Requirement:
Copy each line below in which the string "potential" appears.
Data supplied below:
Calculated properties

[HSE06] SnPtCa (P-62m), (10-10) surface, film thickness 19.1 Å: density of electronic states g(E) within roughly 0.2 eV on either side of the Fermi level = 0.343 states/eV per atom
[HSE06] NiRu4Si5 (C2/m), (100) surface, film thickness 11.7 Å: density of electronic states g(E) within roughly 0.2 eV on either side of the Fermi level = 0.253 states/eV per atom
[MS0] Ga2PdSc3 (P4/mmm): density of electronic states g(E) within roughly 0.2 eV on either side of the Fermi level = 0.396 states/eV per atom
[LDA] Cr4InAlC2 (P-6m2), (11-20) surface, 7.2 Å film (remark: doubtful): density of electronic states g(E) within roughly 0.2 eV on either side of the Fermi level = 0.815 states/eV per atom, DOS spin polarization near EF = 15.72 %, maximum spin magnetic moment on a single atom = 2.711 μ_B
Calculated properties

N diffusion along the Σ11 (113)[1-10] symmetric tilt grain boundary in fcc Rh by RPBE (remark: the same calculation in r2SCAN missed its lab check) => energy of the segregated solute minus that at its most stable site in bulk Rh -0.44 eV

DFT results

We ran HSE06@PBE on defect chalcopyrite HgGa2S4 in I-4 and found that its computed E_g^dir is 2.620 eV. Measurements on it find a smallest direct gap of 2.84 eV (thiogallate, 300 K, optical).
When MgZnO2 in C2/m is calculated with MACE-MPA-0 (machine-learned potential), the average volume per atom is 10 Å³ per atom.
We ran r2SCAN on Sc2O3 in R-3c and found that its computed E_g^dir is 4.854 eV. Experiment gives Sc2O3 (bixbyite, Ia-3) a band gap of 6.3 eV.
We ran r²SCAN+D4 on hexagonal close-packed Rb and found that its density of states N(E) averaged over approximately E_F ± 0.2 eV is 0.824 states/eV per atom, its average v_F is 7.976 10⁵ m/s and its relative energy E_rel (reference: I41/amd structure) is -59.15 meV atom⁻¹.
We ran r2SCAN on Cu2NF in P-4m2 (at 15 GPa) and found that its density of states N(E) averaged over approximately E_F ± 0.2 eV is 0.289 states/eV per atom and its average v_F is 3.791 10⁵ m/s.
When WSiC2 in P3m1 is calculated with PET-OMat-S (machine-learned potential), the shear modulus (VRH average) is 77.11 GPa, the Young's modulus E in the Hill approximation is 207.6 GPa, the elastic modulus C11 is 352.6 GPa, the elastic modulus C12 is 131.9 GPa, the elastic modulus C13 is 148.4 GPa and the elastic modulus C33 is 483.9 GPa.
We ran MS2 on RbGeBr2I in P4/mmm and found that its hole effective mass m_h* harmonically averaged over directions is 0.064 m_0.
We ran Tersoff (force field) on GeSi5 in Pmma (at 4.5 GPa) (remark: without LO-TO splitting) and found that its highest optical phonon frequency at Γ is 563 cm-1.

First-principles data

* La1 Ni1 (P2_1/m): r2SCAN volume 23 Å³/atom
* Si2 Sn1 (I-4m2): LDA volume 24 Å³/atom
* Cs2 Cu2 Se1 Te1 (Pm): LDA volume 36 Å³/atom
* Au1 Mo1 Se4 (P2/m): r2SCAN volume 23 Å³/atom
Calculated properties

## SrP4 in P2_1/c
OFR2 results
reciprocal of the direction-averaged inverse hole effective mass: 0.475 m_e

## SrCaCdAsP in Cmc2_1
SOGGA results
reciprocal of the direction-averaged inverse hole effective mass: 0.209 m_e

First-principles data

MnNbCl₆ (P3̄1m, No. 162) by rev-vdW-DF2 → ΔEf -1.3 eV per atom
First-principles data

Compound & Space group & Case & Method & Remark & Result \\
\hline
trigonal Ti$_2$AgAl$_3$ & No. 156 & (11$\bar{2}$0) slab, 8.7 Å slab & r2SCAN & - & mean distance to the nearest neighbour 2.718 Å; distance between the film's outermost nuclei 7.177 Å; shortest distance between two atoms 2.647 Å \\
End of Data supplied.
Expected answer:
When MgZnO2 in C2/m is calculated with MACE-MPA-0 (machine-learned potential), the average volume per atom is 10 Å³ per atom.
When WSiC2 in P3m1 is calculated with PET-OMat-S (machine-learned potential), the shear modulus (VRH average) is 77.11 GPa, the Young's modulus E in the Hill approximation is 207.6 GPa, the elastic modulus C11 is 352.6 GPa, the elastic modulus C12 is 131.9 GPa, the elastic modulus C13 is 148.4 GPa and the elastic modulus C33 is 483.9 GPa.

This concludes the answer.